§ AIM OF THE TASK
Filter the material below down to the lines containing the word "electrons".

§ DATA TO EXAMINE

First-principles data

With r2SCAN, we obtain for HfCuGe (I4/mmm) a density of 10.96 g/cm³, an energy above competing phases of -54 meV/atom, a cohesive energy of 5.26 eV/atom and a states at Fermi level of 0.24 per eV per atom.

Calculations on intermetallic YPt2In (Fm-3m, no. 225) (wavelength: 633, thickness: 10) with PBEsol yield a yellowness b* of 28, a chroma C* of 32, a share of sunlight that a flat surface absorbs of 30 %, a transmittance of daylight through a film 10 nm thick of 59 %, a width of the hyperbolic range of photon energy of 0.00 eV and a contrast of the reflectance between polarisations at 633 nm of 0 points.

Calculations on titanium niobium germanide (TiNb2Ge2) (P4/mbm, no. 127) (element: Ge) with PBEsol, harmonic yield a lowest optical phonon at Γ (negative if imaginary) by PBEsol of 109 cm⁻¹, a highest phonon at Γ without the LO shift by PBEsol of 323 cm⁻¹, a lowest phonon among the waves that double the cell (negative if imaginary) by PBEsol of 83 cm⁻¹, a most imaginary phonon (negative, or 0 if there is none) by PBEsol of 0 cm⁻¹, a top of the phonon spectrum by PBEsol of 323 cm⁻¹ and a mean phonon frequency by PBEsol of 208 cm⁻¹.

With r2SCAN, of the electrons alone, at long wavelengths, we obtain for CaP2Se6Sn (P-1, no. 2) a refractive index of 2.833 and a birefringence of 0.118.

Calculations on Re2Pt (P63/mmc) with phonons alone in PBEsol, at 300 K yield a mean free path of electrons at 300 K of 8.6 nm.

With HSE06, we obtain for post-perovskite CaO3Pt a theoretical least direct gap of 3.21 eV and a theoretical band gap with spin-orbit coupling of 3.14 eV.

Calculations on intermetallic Na2HgPb (Cmcm, no. 63) with HSE06 with spin-orbit coupling yield a band gap by HSE06 with spin-orbit coupling of 0.00 eV, an inversion energy by HSE06 (negative if inverted) of -0.17 eV and a topological band gap by HSE06 of 0.00 eV.

With r2SCAN+rVV10, harmonic, we obtain for CsBaSb (P63/mmc) (element: Ba) a lowest optical phonon at Γ (negative if imaginary) by r2SCAN of 42 cm⁻¹, a highest phonon at Γ without the LO shift by r2SCAN of 100 cm⁻¹, a lowest phonon among the waves that double the cell (negative if imaginary) by r2SCAN of 24 cm⁻¹, a most imaginary phonon (negative, or 0 if there is none) by r2SCAN of 0 cm⁻¹, a top of the phonon spectrum by r2SCAN of 128 cm⁻¹ and a mean phonon frequency by r2SCAN of 68 cm⁻¹.

With r2SCAN, we obtain for hafnium zirconium titanium hydride (Hf2ZrTiH4) (Cmmm, no. 65) a density of 8.67 g/cm³, an energy above competing phases of 27 meV/atom, a cohesive energy of 4.49 eV/atom and a states at Fermi level of 0.37 per eV per atom.

With an optimally tuned hybrid (PBE-based, with a spin-orbit correction), we obtain for Cu2BeGeS4 (I-42m) a theoretical excess of the least direct gap over the band gap, by the optimally tuned hybrid of 0.08 eV.

Calculations on BHO2 (P1, no. 1) with r2SCAN yield a density of 2.48 g/cm³, an energy above competing phases of 34 meV/atom and a cohesive energy of 5.53 eV/atom. As measured, BHO2 (I, cubic, P-43n) has a density of 2.486 g/cm³.

Calculations on lithium thallium selenide (Li7TlSe2) (I4/mmm, no. 139) (wavelength: 633, thickness: 10) with PBE yield a yellowness b* of 9, a chroma C* of 10, a share of sunlight that a flat surface absorbs of 59 %, a share of daylight that a film 10 nm thick passes of 53 % and a width of the hyperbolic range of photon energy of 1.12 eV.

Calculations on Cl9Cs3GeMn2 (Amm2, no. 38) with r2SCAN+rVV10 yield a largest atomic moment of 4.39 μB, a magnetisation of 0.00 T and a lead of parallel spins over the best other order of -47 meV per magnetic atom.

With PBE, we obtain for Mg2Al (P-62m) a theoretical band gap of 0.0 eV.

Calculations on intermetallic LiNiGa2 (Fm-3m, no. 225) with PBE yield a volume of 13 Å³/atom.

With HSE06, we obtain for ClF6HK2 (P-1, no. 2) a formation energy of -1.8 eV/atom.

§ EXERCISE ANSWER
With r2SCAN, of the electrons alone, at long wavelengths, we obtain for CaP2Se6Sn (P-1, no. 2) a refractive index of 2.833 and a birefringence of 0.118.
Calculations on Re2Pt (P63/mmc) with phonons alone in PBEsol, at 300 K yield a mean free path of electrons at 300 K of 8.6 nm.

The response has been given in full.